## [ASSIGNMENT]
The line containing "When Sr2CrN3 (P-1)" marks the start. Return it and every later line of the listing below exactly, ending with the last one.

## [MATERIAL FOR THIS TASK]

Approximate values from a learned model for possibly hypothetical materials.

When Rb3AgMg2Br8 (P-3m1) is calculated with ML-r²SCAN + spin-orbit coupling, the linear spin-splitting coefficient of the conduction band is 0.0000 eV Å.

When C12H23PSe (P-1) is calculated with ML-r²SCAN + spin-orbit coupling, the linear spin-splitting coefficient of the conduction band is 0.0000 eV Å.

We ran ML-r²SCAN + spin-orbit coupling on CsKZnSn (P2_1/m) and found that its linear spin-splitting coefficient of the conduction band is 0.0000 eV Å.

When Ca4ZnNiCl4O4 (Cm) is calculated with ML-r²SCAN + spin-orbit coupling, the linear spin-splitting coefficient of the conduction band is 0.0782 eV Å.

When BaSr3Te4 (Pm-3m) is calculated with ML-r²SCAN + spin-orbit coupling, the linear spin-splitting coefficient of the conduction band is 0.0000 eV Å.

When Si26H18N4 (P-1) is calculated with ML-r²SCAN + spin-orbit coupling, the linear spin-splitting coefficient of the conduction band is 0.0000 eV Å.

We ran ML-r²SCAN + spin-orbit coupling on Ra2YBiO5 (Pc) and found that its linear spin-splitting coefficient of the conduction band is 0.3814 eV Å.

We ran ML-r²SCAN + spin-orbit coupling on SrAgSeF (P4/nmm) and found that its linear spin-splitting coefficient of the conduction band is 0.0000 eV Å.

When C7H5N3OTc (P21/c) is calculated with ML-r²SCAN + spin-orbit coupling, the linear spin-splitting coefficient of the conduction band is 0.0000 eV Å.

We ran ML-r²SCAN + spin-orbit coupling on LiNd6O4(BO3)3F2 (C2/c) and found that its linear spin-splitting coefficient of the conduction band is 0.0000 eV Å.

When FrK4Mg2Cl9 (C222_1) is calculated with ML-r²SCAN + spin-orbit coupling, the linear spin-splitting coefficient of the conduction band is 0.0652 eV Å.

We ran ML-r²SCAN + spin-orbit coupling on CsRbAc2W4O16 (P-1) and found that its linear spin-splitting coefficient of the conduction band is 0.0000 eV Å.

We ran ML-r²SCAN + spin-orbit coupling on AcScSe3 (R3m) and found that its linear spin-splitting coefficient of the conduction band is 0.0902 eV Å.

When TlSO3Cl (R-3m) is calculated with ML-r²SCAN + spin-orbit coupling, the linear spin-splitting coefficient of the conduction band is 0.0000 eV Å.

We ran ML-r²SCAN + spin-orbit coupling on KTlGeSeS2 (C2/m) and found that its linear spin-splitting coefficient of the conduction band is 0.0000 eV Å.

We ran ML-r²SCAN + spin-orbit coupling on SbLi3N2H6S (P1) and found that its linear spin-splitting coefficient of the conduction band is 0.1269 eV Å.

When ScSeBr (Pmmn) is calculated with ML-r²SCAN + spin-orbit coupling, the linear spin-splitting coefficient of the conduction band is 0.0000 eV Å.

We ran ML-r²SCAN + spin-orbit coupling on Na6Si2O7 (P-1) and found that its linear spin-splitting coefficient of the conduction band is 0.0000 eV Å.

When BaHBr (P4/nmm) is calculated with ML-r²SCAN + spin-orbit coupling, the linear spin-splitting coefficient of the conduction band is 0.0000 eV Å.

We ran ML-r²SCAN + spin-orbit coupling on Tl2BiInF6 (R3) and found that its linear spin-splitting coefficient of the conduction band is 0.8559 eV Å.

We ran ML-r²SCAN + spin-orbit coupling on C10H20I8Se4 (P-1) and found that its linear spin-splitting coefficient of the conduction band is 0.0000 eV Å.

When Cs5GeAs3 (Pnma) is calculated with ML-r²SCAN + spin-orbit coupling, the linear spin-splitting coefficient of the conduction band is 0.0000 eV Å.

When Rb2KBiF6 (Fm-3m) is calculated with ML-r²SCAN + spin-orbit coupling, the linear spin-splitting coefficient of the conduction band is 0.0000 eV Å.

When Si2P2Se (R3m) is calculated with ML-r²SCAN + spin-orbit coupling, the linear spin-splitting coefficient of the conduction band is 0.0868 eV Å.

We ran ML-r²SCAN + spin-orbit coupling on Rb3Mg3AlIn2Sb6 (R-3) and found that its linear spin-splitting coefficient of the conduction band is 0.0000 eV Å.

We ran ML-r²SCAN + spin-orbit coupling on Sr3SnTe4 (P4/mmm) and found that its linear spin-splitting coefficient of the conduction band is 0.0000 eV Å.

When K3Li6Ca3Y5Sb10 (P-3m1) is calculated with ML-r²SCAN + spin-orbit coupling, the linear spin-splitting coefficient of the conduction band is 0.0000 eV Å.

We ran ML-r²SCAN + spin-orbit coupling on Cs2NaVTe4 (Cc) and found that its linear spin-splitting coefficient of the conduction band is 0.0878 eV Å.

When Sr2CrN3 (P-1) is calculated with ML-r²SCAN + spin-orbit coupling, the linear spin-splitting coefficient of the conduction band is 0.0000 eV Å.

When Ba3CaAl8Se4S12 (C2/m) is calculated with ML-r²SCAN + spin-orbit coupling, the linear spin-splitting coefficient of the conduction band is 0.0000 eV Å.

When Cs3Rb3I2F4 (P2_1) is calculated with ML-r²SCAN + spin-orbit coupling, the linear spin-splitting coefficient of the conduction band is 0.0896 eV Å.

We ran ML-r²SCAN + spin-orbit coupling on K2BiPaO6 (Fm-3m) and found that its linear spin-splitting coefficient of the conduction band is 0.0000 eV Å.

## [TASK ANSWER]
When Sr2CrN3 (P-1) is calculated with ML-r²SCAN + spin-orbit coupling, the linear spin-splitting coefficient of the conduction band is 0.0000 eV Å.

When Ba3CaAl8Se4S12 (C2/m) is calculated with ML-r²SCAN + spin-orbit coupling, the linear spin-splitting coefficient of the conduction band is 0.0000 eV Å.

When Cs3Rb3I2F4 (P2_1) is calculated with ML-r²SCAN + spin-orbit coupling, the linear spin-splitting coefficient of the conduction band is 0.0896 eV Å.

We ran ML-r²SCAN + spin-orbit coupling on K2BiPaO6 (Fm-3m) and found that its linear spin-splitting coefficient of the conduction band is 0.0000 eV Å.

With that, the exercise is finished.